WORK REQUEST:
Nothing should differ between your answer and the records below.
*** PROVIDED INFORMATION ***
Compound  Space group  Method  Refractive index n (λ → ∞)
NaGdCoWO6  P21  ML-r²SCAN+U shifted to the HSE06 gap  2.15
Y2TcO5  I4/m  ML-r²SCAN shifted to the HSE06 gap  2.31
B12H12N2O7  P21212  ML-r²SCAN+rVV10 shifted to the HSE06 gap  1.63
Cs3MnBr5  I4/mcm  ML-r²SCAN+U+rVV10 shifted to the HSE06 gap  1.71
C12H14P2O7S  P-1  ML-r²SCAN+rVV10 shifted to the HSE06 gap  1.74
Na5CeCl8  Cmmm  ML-r²SCAN+U+rVV10 shifted to the HSE06 gap  1.552
Ca7Ti(GdO3)6  R-3  ML-r²SCAN shifted to the HSE06 gap  1.91
Y4Hf3O12  P-1  ML-r²SCAN shifted to the HSE06 gap  1.95
SrTi(AsO4)2  P-3  ML-r²SCAN shifted to the HSE06 gap  1.86
Ni(H3PO4)2(H2PO4)2  P-1  ML-r²SCAN+U+rVV10 shifted to the HSE06 gap  1.548
C18H14CoN8  P-1  ML-r²SCAN+rVV10 shifted to the HSE06 gap  1.75
LiIrH2Cl8  C2/m  ML-r²SCAN+rVV10 shifted to the HSE06 gap  2.36
Cu4O(NO4)2  Pnma  ML-r²SCAN shifted to the HSE06 gap  1.97
MgZrO3  P4/mbm  ML-r²SCAN shifted to the HSE06 gap  1.95
MgSnAsP  Cc  ML-r²SCAN+rVV10 shifted to the HSE06 gap  2.97
Hg4GeTe6  Cc  ML-r²SCAN+rVV10 shifted to the HSE06 gap  3.80
C12H32Br2CuO10  P-1  ML-r²SCAN+rVV10 shifted to the HSE06 gap  1.591
C4H2Cl2Ru2  P21/c  ML-r²SCAN+rVV10 shifted to the HSE06 gap  2.46
K2O  Fm-3m  ML-r²SCAN+rVV10 shifted to the HSE06 gap  1.70
ZnMoF5  P-4  ML-r²SCAN+U shifted to the HSE06 gap  1.578
C26H30Li8O6S2  P-1  ML-r²SCAN+rVV10 shifted to the HSE06 gap  1.71
BaSbSeN  Pmm2  ML-r²SCAN+rVV10 shifted to the HSE06 gap  3.23
Ca2PN3  Cmce  ML-r²SCAN shifted to the HSE06 gap  2.14
Ag3ClF2  Pmmn  ML-r²SCAN shifted to the HSE06 gap  1.99
LaIr2O5  C2  ML-r²SCAN shifted to the HSE06 gap  3.47
C8H19ClAlB  P-1  ML-r²SCAN+rVV10 shifted to the HSE06 gap  1.61
Na6O2Se  P31m  ML-r²SCAN+rVV10 shifted to the HSE06 gap  1.82
Ca2Ti3O8  Pmn21  ML-r²SCAN+U shifted to the HSE06 gap  2.13
K4NpScTeO10  Fm-3m  ML-r²SCAN shifted to the HSE06 gap + spin-orbit coupling  1.93
Ba4AmBi2As2O14  C2/c  ML-r²SCAN shifted to the HSE06 gap  2.12
Mn(AsF6)2  P-1  ML-r²SCAN+U+rVV10 shifted to the HSE06 gap  1.470
ordered ScIn0.5Al0.5Te2  I-42m  ML-r²SCAN+rVV10 shifted to the HSE06 gap  3.44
***
RESPONSE TO THIS EXERCISE:
Compound  Space group  Method  Refractive index n (λ → ∞)
NaGdCoWO6  P21  ML-r²SCAN+U shifted to the HSE06 gap  2.15
Y2TcO5  I4/m  ML-r²SCAN shifted to the HSE06 gap  2.31
B12H12N2O7  P21212  ML-r²SCAN+rVV10 shifted to the HSE06 gap  1.63
Cs3MnBr5  I4/mcm  ML-r²SCAN+U+rVV10 shifted to the HSE06 gap  1.71
C12H14P2O7S  P-1  ML-r²SCAN+rVV10 shifted to the HSE06 gap  1.74
Na5CeCl8  Cmmm  ML-r²SCAN+U+rVV10 shifted to the HSE06 gap  1.552
Ca7Ti(GdO3)6  R-3  ML-r²SCAN shifted to the HSE06 gap  1.91
Y4Hf3O12  P-1  ML-r²SCAN shifted to the HSE06 gap  1.95
SrTi(AsO4)2  P-3  ML-r²SCAN shifted to the HSE06 gap  1.86
Ni(H3PO4)2(H2PO4)2  P-1  ML-r²SCAN+U+rVV10 shifted to the HSE06 gap  1.548
C18H14CoN8  P-1  ML-r²SCAN+rVV10 shifted to the HSE06 gap  1.75
LiIrH2Cl8  C2/m  ML-r²SCAN+rVV10 shifted to the HSE06 gap  2.36
Cu4O(NO4)2  Pnma  ML-r²SCAN shifted to the HSE06 gap  1.97
MgZrO3  P4/mbm  ML-r²SCAN shifted to the HSE06 gap  1.95
MgSnAsP  Cc  ML-r²SCAN+rVV10 shifted to the HSE06 gap  2.97
Hg4GeTe6  Cc  ML-r²SCAN+rVV10 shifted to the HSE06 gap  3.80
C12H32Br2CuO10  P-1  ML-r²SCAN+rVV10 shifted to the HSE06 gap  1.591
C4H2Cl2Ru2  P21/c  ML-r²SCAN+rVV10 shifted to the HSE06 gap  2.46
K2O  Fm-3m  ML-r²SCAN+rVV10 shifted to the HSE06 gap  1.70
ZnMoF5  P-4  ML-r²SCAN+U shifted to the HSE06 gap  1.578
C26H30Li8O6S2  P-1  ML-r²SCAN+rVV10 shifted to the HSE06 gap  1.71
BaSbSeN  Pmm2  ML-r²SCAN+rVV10 shifted to the HSE06 gap  3.23
Ca2PN3  Cmce  ML-r²SCAN shifted to the HSE06 gap  2.14
Ag3ClF2  Pmmn  ML-r²SCAN shifted to the HSE06 gap  1.99
LaIr2O5  C2  ML-r²SCAN shifted to the HSE06 gap  3.47
C8H19ClAlB  P-1  ML-r²SCAN+rVV10 shifted to the HSE06 gap  1.61
Na6O2Se  P31m  ML-r²SCAN+rVV10 shifted to the HSE06 gap  1.82
Ca2Ti3O8  Pmn21  ML-r²SCAN+U shifted to the HSE06 gap  2.13
K4NpScTeO10  Fm-3m  ML-r²SCAN shifted to the HSE06 gap + spin-orbit coupling  1.93
Ba4AmBi2As2O14  C2/c  ML-r²SCAN shifted to the HSE06 gap  2.12
Mn(AsF6)2  P-1  ML-r²SCAN+U+rVV10 shifted to the HSE06 gap  1.470
ordered ScIn0.5Al0.5Te2  I-42m  ML-r²SCAN+rVV10 shifted to the HSE06 gap  3.44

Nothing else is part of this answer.